Work to complete:
When you reach the line with "Hf 1.365 6.893 23.93" in the data below, begin printing lines exactly, and stop once the line with "O 2.401 0.31 26.529" has been printed.
Listed entries START
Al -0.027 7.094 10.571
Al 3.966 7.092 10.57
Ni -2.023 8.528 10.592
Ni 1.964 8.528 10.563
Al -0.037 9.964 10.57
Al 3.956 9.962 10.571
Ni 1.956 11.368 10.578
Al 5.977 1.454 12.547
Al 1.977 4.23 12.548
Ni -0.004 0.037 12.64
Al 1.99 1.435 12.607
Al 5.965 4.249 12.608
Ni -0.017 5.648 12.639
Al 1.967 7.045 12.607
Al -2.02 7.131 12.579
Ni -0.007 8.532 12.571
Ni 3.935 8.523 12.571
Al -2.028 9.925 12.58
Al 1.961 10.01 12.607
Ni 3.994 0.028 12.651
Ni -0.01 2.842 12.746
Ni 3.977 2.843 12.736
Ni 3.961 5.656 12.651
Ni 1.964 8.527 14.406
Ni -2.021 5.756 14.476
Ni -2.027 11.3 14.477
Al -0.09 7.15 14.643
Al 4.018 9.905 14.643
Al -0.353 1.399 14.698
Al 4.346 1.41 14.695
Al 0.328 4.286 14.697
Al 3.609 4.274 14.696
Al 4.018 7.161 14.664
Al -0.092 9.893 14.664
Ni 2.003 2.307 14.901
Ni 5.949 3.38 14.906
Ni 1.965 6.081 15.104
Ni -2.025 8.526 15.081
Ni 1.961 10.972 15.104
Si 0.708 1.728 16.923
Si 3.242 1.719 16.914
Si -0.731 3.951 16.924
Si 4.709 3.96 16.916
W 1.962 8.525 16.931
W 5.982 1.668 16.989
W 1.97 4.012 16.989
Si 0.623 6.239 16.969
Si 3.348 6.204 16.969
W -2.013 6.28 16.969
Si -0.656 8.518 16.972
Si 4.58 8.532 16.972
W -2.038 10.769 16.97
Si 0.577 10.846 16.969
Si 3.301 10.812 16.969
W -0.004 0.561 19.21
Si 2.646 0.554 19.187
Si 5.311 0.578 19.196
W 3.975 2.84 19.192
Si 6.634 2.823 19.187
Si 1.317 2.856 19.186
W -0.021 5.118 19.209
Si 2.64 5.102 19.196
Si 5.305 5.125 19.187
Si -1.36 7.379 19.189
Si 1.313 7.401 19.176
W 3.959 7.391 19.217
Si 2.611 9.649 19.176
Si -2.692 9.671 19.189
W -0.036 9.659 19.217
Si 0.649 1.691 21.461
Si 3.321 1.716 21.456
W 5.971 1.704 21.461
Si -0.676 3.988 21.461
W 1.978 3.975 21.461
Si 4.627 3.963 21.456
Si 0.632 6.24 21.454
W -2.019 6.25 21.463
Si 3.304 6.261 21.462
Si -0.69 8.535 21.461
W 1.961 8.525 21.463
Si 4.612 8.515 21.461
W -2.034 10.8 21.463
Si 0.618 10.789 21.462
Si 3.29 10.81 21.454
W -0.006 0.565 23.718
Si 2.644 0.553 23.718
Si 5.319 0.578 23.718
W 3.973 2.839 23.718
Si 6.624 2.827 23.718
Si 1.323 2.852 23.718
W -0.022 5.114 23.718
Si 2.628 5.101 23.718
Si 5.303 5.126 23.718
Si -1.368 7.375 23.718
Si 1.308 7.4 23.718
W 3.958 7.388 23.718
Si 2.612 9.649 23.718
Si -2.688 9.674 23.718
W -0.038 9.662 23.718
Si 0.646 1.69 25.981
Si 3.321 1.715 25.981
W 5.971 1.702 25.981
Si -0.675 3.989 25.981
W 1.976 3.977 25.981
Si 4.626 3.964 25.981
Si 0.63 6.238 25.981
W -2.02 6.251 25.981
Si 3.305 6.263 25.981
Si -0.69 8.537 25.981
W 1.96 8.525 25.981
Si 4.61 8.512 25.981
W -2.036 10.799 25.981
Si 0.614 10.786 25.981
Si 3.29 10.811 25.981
Listed entries END
Listed entries START
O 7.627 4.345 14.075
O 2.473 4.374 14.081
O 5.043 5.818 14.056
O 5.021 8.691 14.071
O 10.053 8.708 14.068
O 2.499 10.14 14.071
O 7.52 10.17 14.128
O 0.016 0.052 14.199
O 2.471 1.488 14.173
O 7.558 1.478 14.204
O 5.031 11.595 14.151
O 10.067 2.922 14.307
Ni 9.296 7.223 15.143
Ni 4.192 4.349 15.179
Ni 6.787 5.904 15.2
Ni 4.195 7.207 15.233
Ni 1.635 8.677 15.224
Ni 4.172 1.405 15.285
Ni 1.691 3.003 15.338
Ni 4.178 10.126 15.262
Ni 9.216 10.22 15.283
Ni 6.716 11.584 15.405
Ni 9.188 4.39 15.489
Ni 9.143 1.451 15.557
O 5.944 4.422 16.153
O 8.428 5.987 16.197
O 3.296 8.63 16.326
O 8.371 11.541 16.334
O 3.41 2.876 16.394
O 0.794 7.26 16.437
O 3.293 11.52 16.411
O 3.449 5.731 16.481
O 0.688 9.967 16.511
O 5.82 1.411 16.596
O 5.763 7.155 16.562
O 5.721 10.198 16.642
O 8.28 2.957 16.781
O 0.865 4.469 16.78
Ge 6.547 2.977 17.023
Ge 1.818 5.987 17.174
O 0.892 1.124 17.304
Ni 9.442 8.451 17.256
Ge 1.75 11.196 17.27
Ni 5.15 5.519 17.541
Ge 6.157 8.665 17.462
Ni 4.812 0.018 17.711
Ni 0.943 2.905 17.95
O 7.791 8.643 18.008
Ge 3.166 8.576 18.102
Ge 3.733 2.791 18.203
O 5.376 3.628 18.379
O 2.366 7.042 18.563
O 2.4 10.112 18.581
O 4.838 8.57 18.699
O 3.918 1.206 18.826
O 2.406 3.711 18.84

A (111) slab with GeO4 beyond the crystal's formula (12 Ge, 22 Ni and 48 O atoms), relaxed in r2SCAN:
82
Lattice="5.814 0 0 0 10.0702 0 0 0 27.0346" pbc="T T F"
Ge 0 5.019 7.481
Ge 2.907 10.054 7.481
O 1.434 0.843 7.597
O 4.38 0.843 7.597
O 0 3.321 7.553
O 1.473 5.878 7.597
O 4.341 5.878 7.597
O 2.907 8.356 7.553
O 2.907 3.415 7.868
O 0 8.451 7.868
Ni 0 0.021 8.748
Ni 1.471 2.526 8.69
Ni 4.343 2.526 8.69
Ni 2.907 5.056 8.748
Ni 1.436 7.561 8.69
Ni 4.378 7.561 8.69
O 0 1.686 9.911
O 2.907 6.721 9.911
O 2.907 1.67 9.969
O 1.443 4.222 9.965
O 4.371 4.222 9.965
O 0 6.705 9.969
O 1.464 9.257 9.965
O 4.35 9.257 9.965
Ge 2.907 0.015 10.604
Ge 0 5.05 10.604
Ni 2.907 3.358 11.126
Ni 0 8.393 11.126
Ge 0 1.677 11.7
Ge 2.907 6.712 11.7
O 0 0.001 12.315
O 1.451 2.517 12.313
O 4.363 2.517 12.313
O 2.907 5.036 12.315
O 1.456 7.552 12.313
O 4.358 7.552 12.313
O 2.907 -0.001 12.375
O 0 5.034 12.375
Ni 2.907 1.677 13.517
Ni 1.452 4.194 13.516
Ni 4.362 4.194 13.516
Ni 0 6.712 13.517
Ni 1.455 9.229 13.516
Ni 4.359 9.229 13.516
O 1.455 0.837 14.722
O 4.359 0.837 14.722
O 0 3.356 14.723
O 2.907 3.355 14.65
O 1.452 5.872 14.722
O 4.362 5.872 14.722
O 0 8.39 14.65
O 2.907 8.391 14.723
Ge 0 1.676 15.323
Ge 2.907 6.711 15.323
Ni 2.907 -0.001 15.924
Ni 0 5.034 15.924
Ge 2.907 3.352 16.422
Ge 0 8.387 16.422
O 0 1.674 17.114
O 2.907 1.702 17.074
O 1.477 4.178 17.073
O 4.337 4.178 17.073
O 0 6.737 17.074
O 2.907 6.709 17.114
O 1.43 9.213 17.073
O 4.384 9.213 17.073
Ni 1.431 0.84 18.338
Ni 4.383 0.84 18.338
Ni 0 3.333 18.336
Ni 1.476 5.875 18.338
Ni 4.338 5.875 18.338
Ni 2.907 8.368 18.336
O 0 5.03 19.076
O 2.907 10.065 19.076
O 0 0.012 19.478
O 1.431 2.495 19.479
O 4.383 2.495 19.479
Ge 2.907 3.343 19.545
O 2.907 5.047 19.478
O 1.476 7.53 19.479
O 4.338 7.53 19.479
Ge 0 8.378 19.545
Listed entries END
Listed entries START
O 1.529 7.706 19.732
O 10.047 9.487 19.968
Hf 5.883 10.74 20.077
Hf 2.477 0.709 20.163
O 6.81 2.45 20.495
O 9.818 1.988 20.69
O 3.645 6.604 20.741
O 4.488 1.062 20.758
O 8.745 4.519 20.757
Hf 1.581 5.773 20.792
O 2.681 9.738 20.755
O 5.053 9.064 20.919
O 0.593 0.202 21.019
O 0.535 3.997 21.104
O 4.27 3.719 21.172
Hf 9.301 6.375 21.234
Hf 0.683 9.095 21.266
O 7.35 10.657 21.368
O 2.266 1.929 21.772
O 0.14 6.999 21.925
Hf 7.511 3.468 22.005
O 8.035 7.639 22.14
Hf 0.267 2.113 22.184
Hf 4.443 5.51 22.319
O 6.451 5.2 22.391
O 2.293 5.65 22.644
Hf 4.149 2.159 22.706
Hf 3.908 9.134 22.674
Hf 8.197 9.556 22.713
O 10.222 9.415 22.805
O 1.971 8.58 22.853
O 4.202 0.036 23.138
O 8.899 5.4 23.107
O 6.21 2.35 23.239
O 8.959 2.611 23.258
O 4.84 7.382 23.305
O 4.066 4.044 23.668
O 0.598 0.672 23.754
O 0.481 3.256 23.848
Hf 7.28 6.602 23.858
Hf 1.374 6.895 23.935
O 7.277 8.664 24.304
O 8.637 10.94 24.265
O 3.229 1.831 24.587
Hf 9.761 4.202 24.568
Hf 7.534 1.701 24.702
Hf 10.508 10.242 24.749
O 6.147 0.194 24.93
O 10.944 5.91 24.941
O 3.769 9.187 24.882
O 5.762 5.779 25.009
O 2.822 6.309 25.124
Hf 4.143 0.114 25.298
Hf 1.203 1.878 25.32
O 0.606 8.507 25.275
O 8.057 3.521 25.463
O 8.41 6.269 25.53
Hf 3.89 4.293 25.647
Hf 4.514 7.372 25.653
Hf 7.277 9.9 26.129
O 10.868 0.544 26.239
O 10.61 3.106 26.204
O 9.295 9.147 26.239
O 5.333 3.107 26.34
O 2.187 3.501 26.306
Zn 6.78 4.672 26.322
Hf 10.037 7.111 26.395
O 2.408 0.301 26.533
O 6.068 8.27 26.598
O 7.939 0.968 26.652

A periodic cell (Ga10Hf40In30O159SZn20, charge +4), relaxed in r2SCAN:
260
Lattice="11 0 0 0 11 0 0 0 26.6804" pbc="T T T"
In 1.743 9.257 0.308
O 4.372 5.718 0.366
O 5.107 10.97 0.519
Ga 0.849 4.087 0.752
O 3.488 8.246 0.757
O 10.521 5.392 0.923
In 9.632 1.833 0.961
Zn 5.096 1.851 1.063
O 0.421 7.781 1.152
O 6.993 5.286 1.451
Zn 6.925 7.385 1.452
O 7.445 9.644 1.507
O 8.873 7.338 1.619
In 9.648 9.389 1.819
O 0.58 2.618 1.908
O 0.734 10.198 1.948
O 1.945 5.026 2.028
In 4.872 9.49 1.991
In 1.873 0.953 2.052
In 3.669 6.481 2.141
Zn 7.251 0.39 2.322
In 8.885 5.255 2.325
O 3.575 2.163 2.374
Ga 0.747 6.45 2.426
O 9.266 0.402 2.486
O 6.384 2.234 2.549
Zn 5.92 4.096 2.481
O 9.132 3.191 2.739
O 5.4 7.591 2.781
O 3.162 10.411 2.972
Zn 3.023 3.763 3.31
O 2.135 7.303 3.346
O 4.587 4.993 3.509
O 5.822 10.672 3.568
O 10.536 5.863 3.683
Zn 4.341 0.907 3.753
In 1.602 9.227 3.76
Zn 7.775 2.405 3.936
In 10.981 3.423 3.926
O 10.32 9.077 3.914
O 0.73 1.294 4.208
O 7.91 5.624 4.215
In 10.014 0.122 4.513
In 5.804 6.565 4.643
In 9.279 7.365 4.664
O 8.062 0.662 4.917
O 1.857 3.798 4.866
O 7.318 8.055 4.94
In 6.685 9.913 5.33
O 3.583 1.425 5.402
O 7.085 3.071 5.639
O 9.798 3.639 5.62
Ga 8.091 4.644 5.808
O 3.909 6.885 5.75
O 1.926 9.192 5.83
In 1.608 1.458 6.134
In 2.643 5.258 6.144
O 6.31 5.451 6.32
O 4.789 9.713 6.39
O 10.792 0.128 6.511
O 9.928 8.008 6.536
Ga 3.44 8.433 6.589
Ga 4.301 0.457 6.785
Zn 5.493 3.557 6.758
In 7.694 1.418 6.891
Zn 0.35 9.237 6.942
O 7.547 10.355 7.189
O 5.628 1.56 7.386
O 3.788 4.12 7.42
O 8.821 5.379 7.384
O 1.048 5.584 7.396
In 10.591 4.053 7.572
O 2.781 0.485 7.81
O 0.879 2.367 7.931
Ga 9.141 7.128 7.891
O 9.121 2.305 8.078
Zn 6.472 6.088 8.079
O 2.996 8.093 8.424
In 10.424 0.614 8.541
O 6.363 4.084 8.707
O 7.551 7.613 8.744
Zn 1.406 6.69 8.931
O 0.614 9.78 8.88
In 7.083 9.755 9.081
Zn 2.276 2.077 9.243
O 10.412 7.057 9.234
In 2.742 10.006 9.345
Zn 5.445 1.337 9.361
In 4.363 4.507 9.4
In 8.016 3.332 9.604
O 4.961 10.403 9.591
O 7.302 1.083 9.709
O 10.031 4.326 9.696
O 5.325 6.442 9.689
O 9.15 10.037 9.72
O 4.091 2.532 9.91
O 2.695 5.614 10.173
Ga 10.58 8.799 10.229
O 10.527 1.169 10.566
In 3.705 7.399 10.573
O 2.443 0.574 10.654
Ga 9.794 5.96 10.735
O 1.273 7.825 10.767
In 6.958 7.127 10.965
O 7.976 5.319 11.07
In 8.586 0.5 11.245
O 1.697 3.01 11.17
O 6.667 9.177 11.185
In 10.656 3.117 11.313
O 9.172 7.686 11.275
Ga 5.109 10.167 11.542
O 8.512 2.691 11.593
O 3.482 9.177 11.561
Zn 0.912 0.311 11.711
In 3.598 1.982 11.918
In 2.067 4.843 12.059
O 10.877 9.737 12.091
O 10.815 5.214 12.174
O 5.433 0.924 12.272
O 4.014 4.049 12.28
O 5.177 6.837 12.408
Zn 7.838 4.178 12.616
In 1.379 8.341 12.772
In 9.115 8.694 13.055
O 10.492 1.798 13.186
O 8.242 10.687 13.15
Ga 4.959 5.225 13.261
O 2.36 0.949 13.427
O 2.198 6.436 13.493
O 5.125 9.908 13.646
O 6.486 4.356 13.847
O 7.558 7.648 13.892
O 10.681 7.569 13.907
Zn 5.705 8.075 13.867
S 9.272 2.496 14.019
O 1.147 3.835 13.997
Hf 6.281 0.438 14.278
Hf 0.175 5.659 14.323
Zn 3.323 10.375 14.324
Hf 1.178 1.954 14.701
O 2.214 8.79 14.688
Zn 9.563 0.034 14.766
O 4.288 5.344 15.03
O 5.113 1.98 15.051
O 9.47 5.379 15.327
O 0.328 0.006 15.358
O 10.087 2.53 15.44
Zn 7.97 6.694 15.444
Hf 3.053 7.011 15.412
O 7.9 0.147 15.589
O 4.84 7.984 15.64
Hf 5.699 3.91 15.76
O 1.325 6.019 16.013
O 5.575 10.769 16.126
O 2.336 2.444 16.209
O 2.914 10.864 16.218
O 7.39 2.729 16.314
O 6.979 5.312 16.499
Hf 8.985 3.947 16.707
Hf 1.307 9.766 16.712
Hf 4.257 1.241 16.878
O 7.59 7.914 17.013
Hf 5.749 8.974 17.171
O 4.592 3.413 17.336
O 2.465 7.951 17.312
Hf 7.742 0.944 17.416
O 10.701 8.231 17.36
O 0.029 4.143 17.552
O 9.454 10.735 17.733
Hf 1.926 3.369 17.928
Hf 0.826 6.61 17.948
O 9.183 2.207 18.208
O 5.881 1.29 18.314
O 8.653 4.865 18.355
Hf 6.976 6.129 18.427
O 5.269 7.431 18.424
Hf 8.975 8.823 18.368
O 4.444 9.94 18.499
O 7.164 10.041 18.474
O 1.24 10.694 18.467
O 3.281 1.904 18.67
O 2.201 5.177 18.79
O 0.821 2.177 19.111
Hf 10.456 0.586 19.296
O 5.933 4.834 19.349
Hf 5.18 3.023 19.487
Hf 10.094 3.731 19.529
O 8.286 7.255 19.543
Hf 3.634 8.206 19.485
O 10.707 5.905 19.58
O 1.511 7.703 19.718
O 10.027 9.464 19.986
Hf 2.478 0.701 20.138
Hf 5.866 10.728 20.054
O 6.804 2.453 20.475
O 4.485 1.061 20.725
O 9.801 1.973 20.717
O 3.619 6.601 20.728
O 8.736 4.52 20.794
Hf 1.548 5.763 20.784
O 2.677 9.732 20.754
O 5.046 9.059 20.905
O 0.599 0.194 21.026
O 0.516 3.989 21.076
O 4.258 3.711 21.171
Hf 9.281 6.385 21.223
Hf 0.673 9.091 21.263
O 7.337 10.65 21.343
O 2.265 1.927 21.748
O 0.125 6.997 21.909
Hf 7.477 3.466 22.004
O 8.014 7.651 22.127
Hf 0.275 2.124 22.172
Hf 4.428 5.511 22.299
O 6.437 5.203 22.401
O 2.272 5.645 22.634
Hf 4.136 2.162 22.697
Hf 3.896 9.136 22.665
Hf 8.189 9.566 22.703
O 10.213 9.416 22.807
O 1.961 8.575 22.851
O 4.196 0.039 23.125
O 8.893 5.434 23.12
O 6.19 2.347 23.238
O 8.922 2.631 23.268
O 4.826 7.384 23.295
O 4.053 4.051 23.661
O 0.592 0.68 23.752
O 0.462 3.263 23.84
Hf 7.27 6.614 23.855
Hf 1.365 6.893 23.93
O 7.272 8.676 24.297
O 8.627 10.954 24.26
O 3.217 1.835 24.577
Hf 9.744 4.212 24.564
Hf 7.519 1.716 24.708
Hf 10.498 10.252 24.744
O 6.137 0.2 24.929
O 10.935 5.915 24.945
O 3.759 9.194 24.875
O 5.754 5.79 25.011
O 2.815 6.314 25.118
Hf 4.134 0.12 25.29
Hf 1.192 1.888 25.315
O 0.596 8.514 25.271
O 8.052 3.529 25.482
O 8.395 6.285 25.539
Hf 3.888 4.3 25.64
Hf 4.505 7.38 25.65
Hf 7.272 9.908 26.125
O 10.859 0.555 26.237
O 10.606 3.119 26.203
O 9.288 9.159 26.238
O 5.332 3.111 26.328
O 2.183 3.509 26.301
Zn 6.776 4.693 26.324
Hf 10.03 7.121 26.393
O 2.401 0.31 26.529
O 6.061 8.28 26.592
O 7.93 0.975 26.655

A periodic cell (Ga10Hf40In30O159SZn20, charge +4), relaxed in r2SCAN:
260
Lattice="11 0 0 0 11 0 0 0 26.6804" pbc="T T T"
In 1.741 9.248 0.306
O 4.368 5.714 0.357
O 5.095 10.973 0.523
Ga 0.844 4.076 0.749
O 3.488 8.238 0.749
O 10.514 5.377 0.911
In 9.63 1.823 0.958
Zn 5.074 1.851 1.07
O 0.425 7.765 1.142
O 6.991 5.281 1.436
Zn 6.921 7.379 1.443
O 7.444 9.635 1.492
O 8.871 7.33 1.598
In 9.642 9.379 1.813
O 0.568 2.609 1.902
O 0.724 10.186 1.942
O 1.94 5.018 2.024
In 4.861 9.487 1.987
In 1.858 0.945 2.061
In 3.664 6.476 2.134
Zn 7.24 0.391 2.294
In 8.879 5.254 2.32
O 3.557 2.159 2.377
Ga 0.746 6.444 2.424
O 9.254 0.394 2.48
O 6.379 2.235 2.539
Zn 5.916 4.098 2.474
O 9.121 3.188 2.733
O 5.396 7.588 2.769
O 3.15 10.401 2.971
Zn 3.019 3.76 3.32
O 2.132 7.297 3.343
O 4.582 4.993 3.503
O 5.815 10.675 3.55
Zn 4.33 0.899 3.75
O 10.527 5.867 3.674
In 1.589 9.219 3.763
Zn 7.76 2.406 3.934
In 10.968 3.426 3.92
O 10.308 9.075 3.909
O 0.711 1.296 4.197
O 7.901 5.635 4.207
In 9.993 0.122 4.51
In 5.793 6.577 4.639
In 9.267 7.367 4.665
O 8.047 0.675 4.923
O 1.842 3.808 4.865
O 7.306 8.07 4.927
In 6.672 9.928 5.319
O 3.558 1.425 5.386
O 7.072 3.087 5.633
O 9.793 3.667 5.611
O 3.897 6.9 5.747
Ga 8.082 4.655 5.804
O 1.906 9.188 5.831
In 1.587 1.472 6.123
Listed entries END
Your solution:
Hf 1.365 6.893 23.93
O 7.272 8.676 24.297
O 8.627 10.954 24.26
O 3.217 1.835 24.577
Hf 9.744 4.212 24.564
Hf 7.519 1.716 24.708
Hf 10.498 10.252 24.744
O 6.137 0.2 24.929
O 10.935 5.915 24.945
O 3.759 9.194 24.875
O 5.754 5.79 25.011
O 2.815 6.314 25.118
Hf 4.134 0.12 25.29
Hf 1.192 1.888 25.315
O 0.596 8.514 25.271
O 8.052 3.529 25.482
O 8.395 6.285 25.539
Hf 3.888 4.3 25.64
Hf 4.505 7.38 25.65
Hf 7.272 9.908 26.125
O 10.859 0.555 26.237
O 10.606 3.119 26.203
O 9.288 9.159 26.238
O 5.332 3.111 26.328
O 2.183 3.509 26.301
Zn 6.776 4.693 26.324
Hf 10.03 7.121 26.393
O 2.401 0.31 26.529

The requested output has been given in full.